[The task] Once the line with "At the r2SCAN meta-GGA level, Ni3" is found in the entries below, repeat it and each following line exactly, up to and including the line with "At the r2SCAN+rVV10 level, C7H12Li2O11S". Add no other lines.

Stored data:
━━━━━━━━

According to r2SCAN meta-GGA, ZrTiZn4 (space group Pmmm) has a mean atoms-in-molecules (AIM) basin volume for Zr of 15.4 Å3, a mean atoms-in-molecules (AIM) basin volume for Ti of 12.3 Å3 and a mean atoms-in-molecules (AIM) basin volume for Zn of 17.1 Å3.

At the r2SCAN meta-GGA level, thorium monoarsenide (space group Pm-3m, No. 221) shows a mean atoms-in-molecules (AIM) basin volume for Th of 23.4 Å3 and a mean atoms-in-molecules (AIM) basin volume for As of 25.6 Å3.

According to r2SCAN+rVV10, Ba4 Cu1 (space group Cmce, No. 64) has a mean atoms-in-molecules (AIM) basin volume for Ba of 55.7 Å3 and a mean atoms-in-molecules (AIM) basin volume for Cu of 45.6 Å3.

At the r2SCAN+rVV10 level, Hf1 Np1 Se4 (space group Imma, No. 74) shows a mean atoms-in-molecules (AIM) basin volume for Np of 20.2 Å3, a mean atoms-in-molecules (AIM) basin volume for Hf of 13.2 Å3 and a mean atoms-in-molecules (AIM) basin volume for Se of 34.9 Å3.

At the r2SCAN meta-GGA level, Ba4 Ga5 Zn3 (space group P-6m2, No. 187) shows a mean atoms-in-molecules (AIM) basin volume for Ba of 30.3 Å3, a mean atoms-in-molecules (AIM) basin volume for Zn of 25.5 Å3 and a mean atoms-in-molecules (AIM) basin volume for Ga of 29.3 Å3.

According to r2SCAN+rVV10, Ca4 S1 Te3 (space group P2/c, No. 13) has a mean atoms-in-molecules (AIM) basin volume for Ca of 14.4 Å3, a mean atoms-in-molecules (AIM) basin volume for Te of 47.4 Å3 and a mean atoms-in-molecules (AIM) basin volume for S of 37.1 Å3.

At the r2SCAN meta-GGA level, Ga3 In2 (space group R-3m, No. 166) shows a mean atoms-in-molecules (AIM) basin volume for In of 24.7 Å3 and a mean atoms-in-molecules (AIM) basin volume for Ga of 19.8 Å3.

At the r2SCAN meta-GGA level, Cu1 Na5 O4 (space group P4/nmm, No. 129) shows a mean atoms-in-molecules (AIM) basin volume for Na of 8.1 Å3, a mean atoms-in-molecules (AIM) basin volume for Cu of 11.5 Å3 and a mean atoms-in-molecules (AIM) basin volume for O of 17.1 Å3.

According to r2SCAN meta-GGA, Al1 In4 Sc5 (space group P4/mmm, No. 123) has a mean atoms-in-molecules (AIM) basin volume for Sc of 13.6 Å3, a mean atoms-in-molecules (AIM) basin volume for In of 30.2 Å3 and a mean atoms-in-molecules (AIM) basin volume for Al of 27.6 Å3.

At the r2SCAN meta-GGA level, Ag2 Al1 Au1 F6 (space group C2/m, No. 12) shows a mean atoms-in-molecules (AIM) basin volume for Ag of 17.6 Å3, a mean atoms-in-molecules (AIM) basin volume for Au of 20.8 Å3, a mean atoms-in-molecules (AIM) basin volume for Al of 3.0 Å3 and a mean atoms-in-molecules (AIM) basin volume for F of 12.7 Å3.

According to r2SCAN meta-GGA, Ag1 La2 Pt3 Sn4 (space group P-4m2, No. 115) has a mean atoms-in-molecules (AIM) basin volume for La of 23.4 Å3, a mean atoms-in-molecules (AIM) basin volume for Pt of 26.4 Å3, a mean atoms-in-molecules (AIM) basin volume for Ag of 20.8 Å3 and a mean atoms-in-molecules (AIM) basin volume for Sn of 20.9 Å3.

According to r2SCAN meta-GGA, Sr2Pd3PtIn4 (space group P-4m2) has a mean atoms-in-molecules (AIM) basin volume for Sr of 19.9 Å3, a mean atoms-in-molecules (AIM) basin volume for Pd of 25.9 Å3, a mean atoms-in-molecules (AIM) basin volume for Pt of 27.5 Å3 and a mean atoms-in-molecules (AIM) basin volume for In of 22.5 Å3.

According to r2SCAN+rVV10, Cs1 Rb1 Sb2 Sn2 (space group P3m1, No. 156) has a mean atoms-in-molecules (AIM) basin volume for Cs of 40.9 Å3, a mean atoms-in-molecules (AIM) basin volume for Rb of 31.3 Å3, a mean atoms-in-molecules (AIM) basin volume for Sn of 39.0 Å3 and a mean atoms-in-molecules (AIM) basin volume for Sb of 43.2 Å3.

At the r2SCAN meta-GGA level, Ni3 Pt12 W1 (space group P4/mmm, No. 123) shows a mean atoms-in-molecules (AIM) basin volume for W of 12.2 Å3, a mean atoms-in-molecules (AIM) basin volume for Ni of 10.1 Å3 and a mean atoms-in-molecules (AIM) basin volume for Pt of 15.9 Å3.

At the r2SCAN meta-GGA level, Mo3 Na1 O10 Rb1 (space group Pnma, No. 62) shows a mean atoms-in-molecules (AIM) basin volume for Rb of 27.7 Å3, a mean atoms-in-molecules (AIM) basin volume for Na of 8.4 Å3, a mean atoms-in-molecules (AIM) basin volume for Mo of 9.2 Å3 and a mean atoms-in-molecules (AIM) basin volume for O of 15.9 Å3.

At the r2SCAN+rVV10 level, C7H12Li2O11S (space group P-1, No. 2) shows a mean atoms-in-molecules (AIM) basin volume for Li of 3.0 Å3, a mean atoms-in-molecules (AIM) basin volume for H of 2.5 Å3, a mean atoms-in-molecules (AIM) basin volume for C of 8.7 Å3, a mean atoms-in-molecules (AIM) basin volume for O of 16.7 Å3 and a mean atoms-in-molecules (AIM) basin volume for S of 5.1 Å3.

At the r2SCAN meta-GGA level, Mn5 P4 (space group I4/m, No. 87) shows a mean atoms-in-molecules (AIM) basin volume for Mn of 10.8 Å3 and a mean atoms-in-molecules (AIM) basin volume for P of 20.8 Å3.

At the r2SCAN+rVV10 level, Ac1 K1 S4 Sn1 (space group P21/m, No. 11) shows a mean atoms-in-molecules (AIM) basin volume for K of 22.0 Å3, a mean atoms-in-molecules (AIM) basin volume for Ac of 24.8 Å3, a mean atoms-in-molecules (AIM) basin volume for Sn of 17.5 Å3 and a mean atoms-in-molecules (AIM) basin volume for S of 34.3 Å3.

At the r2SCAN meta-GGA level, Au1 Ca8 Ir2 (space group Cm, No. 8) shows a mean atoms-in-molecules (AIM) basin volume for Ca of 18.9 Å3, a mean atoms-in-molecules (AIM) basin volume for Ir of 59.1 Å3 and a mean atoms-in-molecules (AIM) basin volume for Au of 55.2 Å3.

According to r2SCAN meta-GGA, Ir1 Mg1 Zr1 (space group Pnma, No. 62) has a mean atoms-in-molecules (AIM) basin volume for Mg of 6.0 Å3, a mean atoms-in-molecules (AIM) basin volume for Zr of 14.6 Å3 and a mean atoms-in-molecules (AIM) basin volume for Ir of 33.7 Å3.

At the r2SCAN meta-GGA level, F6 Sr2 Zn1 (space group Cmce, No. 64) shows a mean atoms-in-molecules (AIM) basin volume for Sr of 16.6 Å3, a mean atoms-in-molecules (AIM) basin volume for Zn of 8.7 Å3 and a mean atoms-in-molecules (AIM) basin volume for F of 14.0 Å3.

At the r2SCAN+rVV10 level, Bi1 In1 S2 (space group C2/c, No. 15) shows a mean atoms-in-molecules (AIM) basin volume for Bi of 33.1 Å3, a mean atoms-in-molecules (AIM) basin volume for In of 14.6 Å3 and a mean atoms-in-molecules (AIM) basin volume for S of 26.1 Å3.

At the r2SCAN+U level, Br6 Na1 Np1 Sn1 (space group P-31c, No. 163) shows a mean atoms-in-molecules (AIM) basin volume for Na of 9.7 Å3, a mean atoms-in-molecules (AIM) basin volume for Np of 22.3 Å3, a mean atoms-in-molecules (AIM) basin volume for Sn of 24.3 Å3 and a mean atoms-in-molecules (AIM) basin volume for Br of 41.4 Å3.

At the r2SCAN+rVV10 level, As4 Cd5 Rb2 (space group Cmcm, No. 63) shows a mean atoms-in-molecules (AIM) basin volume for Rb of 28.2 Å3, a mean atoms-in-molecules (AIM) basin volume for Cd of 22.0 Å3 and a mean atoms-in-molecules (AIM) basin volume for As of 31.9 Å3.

━━━━━━━━

[Your response]
At the r2SCAN meta-GGA level, Ni3 Pt12 W1 (space group P4/mmm, No. 123) shows a mean atoms-in-molecules (AIM) basin volume for W of 12.2 Å3, a mean atoms-in-molecules (AIM) basin volume for Ni of 10.1 Å3 and a mean atoms-in-molecules (AIM) basin volume for Pt of 15.9 Å3.

At the r2SCAN meta-GGA level, Mo3 Na1 O10 Rb1 (space group Pnma, No. 62) shows a mean atoms-in-molecules (AIM) basin volume for Rb of 27.7 Å3, a mean atoms-in-molecules (AIM) basin volume for Na of 8.4 Å3, a mean atoms-in-molecules (AIM) basin volume for Mo of 9.2 Å3 and a mean atoms-in-molecules (AIM) basin volume for O of 15.9 Å3.

At the r2SCAN+rVV10 level, C7H12Li2O11S (space group P-1, No. 2) shows a mean atoms-in-molecules (AIM) basin volume for Li of 3.0 Å3, a mean atoms-in-molecules (AIM) basin volume for H of 2.5 Å3, a mean atoms-in-molecules (AIM) basin volume for C of 8.7 Å3, a mean atoms-in-molecules (AIM) basin volume for O of 16.7 Å3 and a mean atoms-in-molecules (AIM) basin volume for S of 5.1 Å3.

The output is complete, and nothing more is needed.